| Exercise |
What you return must match the records character for character.

| Dataset content |
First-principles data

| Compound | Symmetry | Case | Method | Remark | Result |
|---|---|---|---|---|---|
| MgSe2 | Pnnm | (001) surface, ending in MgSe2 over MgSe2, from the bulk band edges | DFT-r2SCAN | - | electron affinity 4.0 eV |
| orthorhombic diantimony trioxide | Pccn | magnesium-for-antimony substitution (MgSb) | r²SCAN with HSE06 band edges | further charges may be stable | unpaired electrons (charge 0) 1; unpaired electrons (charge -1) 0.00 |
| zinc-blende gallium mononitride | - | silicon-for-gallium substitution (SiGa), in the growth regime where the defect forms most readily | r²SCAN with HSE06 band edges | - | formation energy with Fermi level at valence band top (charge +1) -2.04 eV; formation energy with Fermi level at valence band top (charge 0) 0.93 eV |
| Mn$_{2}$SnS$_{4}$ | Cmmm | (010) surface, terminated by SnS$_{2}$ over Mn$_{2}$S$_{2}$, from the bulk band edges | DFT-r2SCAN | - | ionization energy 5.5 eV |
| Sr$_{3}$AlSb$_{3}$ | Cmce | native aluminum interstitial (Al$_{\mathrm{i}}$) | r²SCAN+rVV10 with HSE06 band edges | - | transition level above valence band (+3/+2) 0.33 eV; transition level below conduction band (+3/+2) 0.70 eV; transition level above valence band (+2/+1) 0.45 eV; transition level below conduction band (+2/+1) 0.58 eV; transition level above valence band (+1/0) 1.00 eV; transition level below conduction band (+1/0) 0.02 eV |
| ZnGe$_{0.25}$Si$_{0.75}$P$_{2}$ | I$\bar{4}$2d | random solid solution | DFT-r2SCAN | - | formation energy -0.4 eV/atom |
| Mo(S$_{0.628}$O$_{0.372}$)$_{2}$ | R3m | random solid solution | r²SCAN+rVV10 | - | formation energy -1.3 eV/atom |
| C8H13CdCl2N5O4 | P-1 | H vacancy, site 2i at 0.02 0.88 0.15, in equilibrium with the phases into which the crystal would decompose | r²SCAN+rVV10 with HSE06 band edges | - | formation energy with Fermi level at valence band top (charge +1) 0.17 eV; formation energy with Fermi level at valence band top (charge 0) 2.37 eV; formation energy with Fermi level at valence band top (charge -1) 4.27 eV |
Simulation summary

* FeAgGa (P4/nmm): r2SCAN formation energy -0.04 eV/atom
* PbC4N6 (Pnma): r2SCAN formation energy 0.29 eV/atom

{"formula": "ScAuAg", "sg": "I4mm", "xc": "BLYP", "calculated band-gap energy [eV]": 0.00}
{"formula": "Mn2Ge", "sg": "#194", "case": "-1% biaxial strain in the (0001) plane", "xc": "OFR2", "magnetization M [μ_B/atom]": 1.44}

| Written answer |
First-principles data

| Compound | Symmetry | Case | Method | Remark | Result |
|---|---|---|---|---|---|
| MgSe2 | Pnnm | (001) surface, ending in MgSe2 over MgSe2, from the bulk band edges | DFT-r2SCAN | - | electron affinity 4.0 eV |
| orthorhombic diantimony trioxide | Pccn | magnesium-for-antimony substitution (MgSb) | r²SCAN with HSE06 band edges | further charges may be stable | unpaired electrons (charge 0) 1; unpaired electrons (charge -1) 0.00 |
| zinc-blende gallium mononitride | - | silicon-for-gallium substitution (SiGa), in the growth regime where the defect forms most readily | r²SCAN with HSE06 band edges | - | formation energy with Fermi level at valence band top (charge +1) -2.04 eV; formation energy with Fermi level at valence band top (charge 0) 0.93 eV |
| Mn$_{2}$SnS$_{4}$ | Cmmm | (010) surface, terminated by SnS$_{2}$ over Mn$_{2}$S$_{2}$, from the bulk band edges | DFT-r2SCAN | - | ionization energy 5.5 eV |
| Sr$_{3}$AlSb$_{3}$ | Cmce | native aluminum interstitial (Al$_{\mathrm{i}}$) | r²SCAN+rVV10 with HSE06 band edges | - | transition level above valence band (+3/+2) 0.33 eV; transition level below conduction band (+3/+2) 0.70 eV; transition level above valence band (+2/+1) 0.45 eV; transition level below conduction band (+2/+1) 0.58 eV; transition level above valence band (+1/0) 1.00 eV; transition level below conduction band (+1/0) 0.02 eV |
| ZnGe$_{0.25}$Si$_{0.75}$P$_{2}$ | I$\bar{4}$2d | random solid solution | DFT-r2SCAN | - | formation energy -0.4 eV/atom |
| Mo(S$_{0.628}$O$_{0.372}$)$_{2}$ | R3m | random solid solution | r²SCAN+rVV10 | - | formation energy -1.3 eV/atom |
| C8H13CdCl2N5O4 | P-1 | H vacancy, site 2i at 0.02 0.88 0.15, in equilibrium with the phases into which the crystal would decompose | r²SCAN+rVV10 with HSE06 band edges | - | formation energy with Fermi level at valence band top (charge +1) 0.17 eV; formation energy with Fermi level at valence band top (charge 0) 2.37 eV; formation energy with Fermi level at valence band top (charge -1) 4.27 eV |
Simulation summary

* FeAgGa (P4/nmm): r2SCAN formation energy -0.04 eV/atom
* PbC4N6 (Pnma): r2SCAN formation energy 0.29 eV/atom

{"formula": "ScAuAg", "sg": "I4mm", "xc": "BLYP", "calculated band-gap energy [eV]": 0.00}
{"formula": "Mn2Ge", "sg": "#194", "case": "-1% biaxial strain in the (0001) plane", "xc": "OFR2", "magnetization M [μ_B/atom]": 1.44}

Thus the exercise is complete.